### [PROBLEM REQUIREMENTS]
Your reply should be an exact copy of the lines from the one that holds "Y2(CN2)3 [R-3c, rhombohedral]" to the end of the data below.

### [RAW DATA]
Learned estimates of DFT results for possibly hypothetical materials (not simulated directly)

Y2(CN2)3 [R-3c, rhombohedral] / ML-r2SCAN / ε_elec from r2SCAN: 3.47
Ba2Sr2TiIrO8 [P-1, triclinic] / ML-HSE06, on the structure from r2SCAN+U / ε_inf: 5.65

### [SOLUTION TO THE EXERCISE]
Y2(CN2)3 [R-3c, rhombohedral] / ML-r2SCAN / ε_elec from r2SCAN: 3.47
Ba2Sr2TiIrO8 [P-1, triclinic] / ML-HSE06, on the structure from r2SCAN+U / ε_inf: 5.65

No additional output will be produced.